▶ **INSTRUCTIONS TO FOLLOW**:
Your response should consist solely of the records, written out exactly.

Recorded data:
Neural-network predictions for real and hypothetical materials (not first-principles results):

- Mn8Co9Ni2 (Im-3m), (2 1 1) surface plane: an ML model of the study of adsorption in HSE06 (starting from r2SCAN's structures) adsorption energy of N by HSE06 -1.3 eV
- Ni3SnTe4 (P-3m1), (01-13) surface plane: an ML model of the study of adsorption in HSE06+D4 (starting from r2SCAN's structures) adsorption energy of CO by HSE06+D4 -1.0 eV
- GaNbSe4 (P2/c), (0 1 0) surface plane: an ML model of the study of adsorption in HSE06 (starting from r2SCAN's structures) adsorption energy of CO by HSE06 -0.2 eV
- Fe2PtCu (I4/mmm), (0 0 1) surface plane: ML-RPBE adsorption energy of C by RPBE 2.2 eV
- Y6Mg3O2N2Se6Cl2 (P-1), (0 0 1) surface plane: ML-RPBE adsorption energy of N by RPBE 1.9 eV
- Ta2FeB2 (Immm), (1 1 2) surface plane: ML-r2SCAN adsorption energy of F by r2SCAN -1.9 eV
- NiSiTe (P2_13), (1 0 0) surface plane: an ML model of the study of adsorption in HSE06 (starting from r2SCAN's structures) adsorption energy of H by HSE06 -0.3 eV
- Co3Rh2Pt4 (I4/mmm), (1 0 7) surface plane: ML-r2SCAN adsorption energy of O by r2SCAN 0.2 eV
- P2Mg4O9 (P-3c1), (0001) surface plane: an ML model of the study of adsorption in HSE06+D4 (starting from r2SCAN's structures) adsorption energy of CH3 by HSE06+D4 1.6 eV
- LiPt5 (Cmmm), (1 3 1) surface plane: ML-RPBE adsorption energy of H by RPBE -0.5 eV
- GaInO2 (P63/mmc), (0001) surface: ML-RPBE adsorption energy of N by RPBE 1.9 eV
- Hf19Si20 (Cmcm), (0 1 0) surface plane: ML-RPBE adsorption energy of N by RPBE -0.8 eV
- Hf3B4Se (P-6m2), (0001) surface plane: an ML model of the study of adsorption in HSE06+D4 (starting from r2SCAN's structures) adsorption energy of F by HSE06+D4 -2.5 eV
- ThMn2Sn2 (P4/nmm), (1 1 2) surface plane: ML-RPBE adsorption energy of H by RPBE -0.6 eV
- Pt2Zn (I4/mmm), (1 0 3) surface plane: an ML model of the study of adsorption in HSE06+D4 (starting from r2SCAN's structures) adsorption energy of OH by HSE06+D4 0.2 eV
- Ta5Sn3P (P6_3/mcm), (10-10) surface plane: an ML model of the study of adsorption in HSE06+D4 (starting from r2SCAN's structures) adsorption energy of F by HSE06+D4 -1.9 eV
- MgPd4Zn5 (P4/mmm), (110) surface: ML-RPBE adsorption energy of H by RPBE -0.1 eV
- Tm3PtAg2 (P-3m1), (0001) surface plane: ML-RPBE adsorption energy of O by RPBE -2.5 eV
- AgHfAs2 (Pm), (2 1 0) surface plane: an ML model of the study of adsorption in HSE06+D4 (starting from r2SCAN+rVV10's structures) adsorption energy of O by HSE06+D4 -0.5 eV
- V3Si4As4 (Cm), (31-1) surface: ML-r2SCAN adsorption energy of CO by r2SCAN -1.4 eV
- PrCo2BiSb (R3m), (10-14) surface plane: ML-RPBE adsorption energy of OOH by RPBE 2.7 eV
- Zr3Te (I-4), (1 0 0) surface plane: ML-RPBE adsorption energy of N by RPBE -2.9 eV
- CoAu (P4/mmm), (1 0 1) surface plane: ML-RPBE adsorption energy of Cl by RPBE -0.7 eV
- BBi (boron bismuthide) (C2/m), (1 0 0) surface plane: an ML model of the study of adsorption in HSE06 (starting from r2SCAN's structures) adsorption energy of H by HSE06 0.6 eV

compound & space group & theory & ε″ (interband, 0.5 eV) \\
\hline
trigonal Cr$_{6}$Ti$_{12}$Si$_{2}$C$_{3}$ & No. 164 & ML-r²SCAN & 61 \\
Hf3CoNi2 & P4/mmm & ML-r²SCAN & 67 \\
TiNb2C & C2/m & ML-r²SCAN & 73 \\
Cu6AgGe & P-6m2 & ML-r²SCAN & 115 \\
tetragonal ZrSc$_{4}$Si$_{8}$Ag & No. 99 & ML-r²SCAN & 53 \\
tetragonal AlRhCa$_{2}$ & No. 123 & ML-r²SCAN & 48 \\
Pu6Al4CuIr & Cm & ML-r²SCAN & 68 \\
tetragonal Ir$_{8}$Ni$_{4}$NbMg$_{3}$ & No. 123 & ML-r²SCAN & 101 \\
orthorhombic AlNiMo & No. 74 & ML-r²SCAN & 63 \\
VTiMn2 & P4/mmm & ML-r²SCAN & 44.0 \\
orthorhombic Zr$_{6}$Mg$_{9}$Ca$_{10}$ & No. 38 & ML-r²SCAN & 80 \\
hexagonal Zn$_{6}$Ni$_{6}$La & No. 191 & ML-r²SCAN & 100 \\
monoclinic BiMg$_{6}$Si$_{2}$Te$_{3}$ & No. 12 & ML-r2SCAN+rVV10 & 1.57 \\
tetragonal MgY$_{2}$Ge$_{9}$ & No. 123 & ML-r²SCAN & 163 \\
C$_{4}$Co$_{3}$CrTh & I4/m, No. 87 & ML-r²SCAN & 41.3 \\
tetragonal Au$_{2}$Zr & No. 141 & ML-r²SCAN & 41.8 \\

▶ **REPLY TO THE TASK**:
Neural-network predictions for real and hypothetical materials (not first-principles results):

- Mn8Co9Ni2 (Im-3m), (2 1 1) surface plane: an ML model of the study of adsorption in HSE06 (starting from r2SCAN's structures) adsorption energy of N by HSE06 -1.3 eV
- Ni3SnTe4 (P-3m1), (01-13) surface plane: an ML model of the study of adsorption in HSE06+D4 (starting from r2SCAN's structures) adsorption energy of CO by HSE06+D4 -1.0 eV
- GaNbSe4 (P2/c), (0 1 0) surface plane: an ML model of the study of adsorption in HSE06 (starting from r2SCAN's structures) adsorption energy of CO by HSE06 -0.2 eV
- Fe2PtCu (I4/mmm), (0 0 1) surface plane: ML-RPBE adsorption energy of C by RPBE 2.2 eV
- Y6Mg3O2N2Se6Cl2 (P-1), (0 0 1) surface plane: ML-RPBE adsorption energy of N by RPBE 1.9 eV
- Ta2FeB2 (Immm), (1 1 2) surface plane: ML-r2SCAN adsorption energy of F by r2SCAN -1.9 eV
- NiSiTe (P2_13), (1 0 0) surface plane: an ML model of the study of adsorption in HSE06 (starting from r2SCAN's structures) adsorption energy of H by HSE06 -0.3 eV
- Co3Rh2Pt4 (I4/mmm), (1 0 7) surface plane: ML-r2SCAN adsorption energy of O by r2SCAN 0.2 eV
- P2Mg4O9 (P-3c1), (0001) surface plane: an ML model of the study of adsorption in HSE06+D4 (starting from r2SCAN's structures) adsorption energy of CH3 by HSE06+D4 1.6 eV
- LiPt5 (Cmmm), (1 3 1) surface plane: ML-RPBE adsorption energy of H by RPBE -0.5 eV
- GaInO2 (P63/mmc), (0001) surface: ML-RPBE adsorption energy of N by RPBE 1.9 eV
- Hf19Si20 (Cmcm), (0 1 0) surface plane: ML-RPBE adsorption energy of N by RPBE -0.8 eV
- Hf3B4Se (P-6m2), (0001) surface plane: an ML model of the study of adsorption in HSE06+D4 (starting from r2SCAN's structures) adsorption energy of F by HSE06+D4 -2.5 eV
- ThMn2Sn2 (P4/nmm), (1 1 2) surface plane: ML-RPBE adsorption energy of H by RPBE -0.6 eV
- Pt2Zn (I4/mmm), (1 0 3) surface plane: an ML model of the study of adsorption in HSE06+D4 (starting from r2SCAN's structures) adsorption energy of OH by HSE06+D4 0.2 eV
- Ta5Sn3P (P6_3/mcm), (10-10) surface plane: an ML model of the study of adsorption in HSE06+D4 (starting from r2SCAN's structures) adsorption energy of F by HSE06+D4 -1.9 eV
- MgPd4Zn5 (P4/mmm), (110) surface: ML-RPBE adsorption energy of H by RPBE -0.1 eV
- Tm3PtAg2 (P-3m1), (0001) surface plane: ML-RPBE adsorption energy of O by RPBE -2.5 eV
- AgHfAs2 (Pm), (2 1 0) surface plane: an ML model of the study of adsorption in HSE06+D4 (starting from r2SCAN+rVV10's structures) adsorption energy of O by HSE06+D4 -0.5 eV
- V3Si4As4 (Cm), (31-1) surface: ML-r2SCAN adsorption energy of CO by r2SCAN -1.4 eV
- PrCo2BiSb (R3m), (10-14) surface plane: ML-RPBE adsorption energy of OOH by RPBE 2.7 eV
- Zr3Te (I-4), (1 0 0) surface plane: ML-RPBE adsorption energy of N by RPBE -2.9 eV
- CoAu (P4/mmm), (1 0 1) surface plane: ML-RPBE adsorption energy of Cl by RPBE -0.7 eV
- BBi (boron bismuthide) (C2/m), (1 0 0) surface plane: an ML model of the study of adsorption in HSE06 (starting from r2SCAN's structures) adsorption energy of H by HSE06 0.6 eV

compound & space group & theory & ε″ (interband, 0.5 eV) \\
\hline
trigonal Cr$_{6}$Ti$_{12}$Si$_{2}$C$_{3}$ & No. 164 & ML-r²SCAN & 61 \\
Hf3CoNi2 & P4/mmm & ML-r²SCAN & 67 \\
TiNb2C & C2/m & ML-r²SCAN & 73 \\
Cu6AgGe & P-6m2 & ML-r²SCAN & 115 \\
tetragonal ZrSc$_{4}$Si$_{8}$Ag & No. 99 & ML-r²SCAN & 53 \\
tetragonal AlRhCa$_{2}$ & No. 123 & ML-r²SCAN & 48 \\
Pu6Al4CuIr & Cm & ML-r²SCAN & 68 \\
tetragonal Ir$_{8}$Ni$_{4}$NbMg$_{3}$ & No. 123 & ML-r²SCAN & 101 \\
orthorhombic AlNiMo & No. 74 & ML-r²SCAN & 63 \\
VTiMn2 & P4/mmm & ML-r²SCAN & 44.0 \\
orthorhombic Zr$_{6}$Mg$_{9}$Ca$_{10}$ & No. 38 & ML-r²SCAN & 80 \\
hexagonal Zn$_{6}$Ni$_{6}$La & No. 191 & ML-r²SCAN & 100 \\
monoclinic BiMg$_{6}$Si$_{2}$Te$_{3}$ & No. 12 & ML-r2SCAN+rVV10 & 1.57 \\
tetragonal MgY$_{2}$Ge$_{9}$ & No. 123 & ML-r²SCAN & 163 \\
C$_{4}$Co$_{3}$CrTh & I4/m, No. 87 & ML-r²SCAN & 41.3 \\
tetragonal Au$_{2}$Zr & No. 141 & ML-r²SCAN & 41.8 \\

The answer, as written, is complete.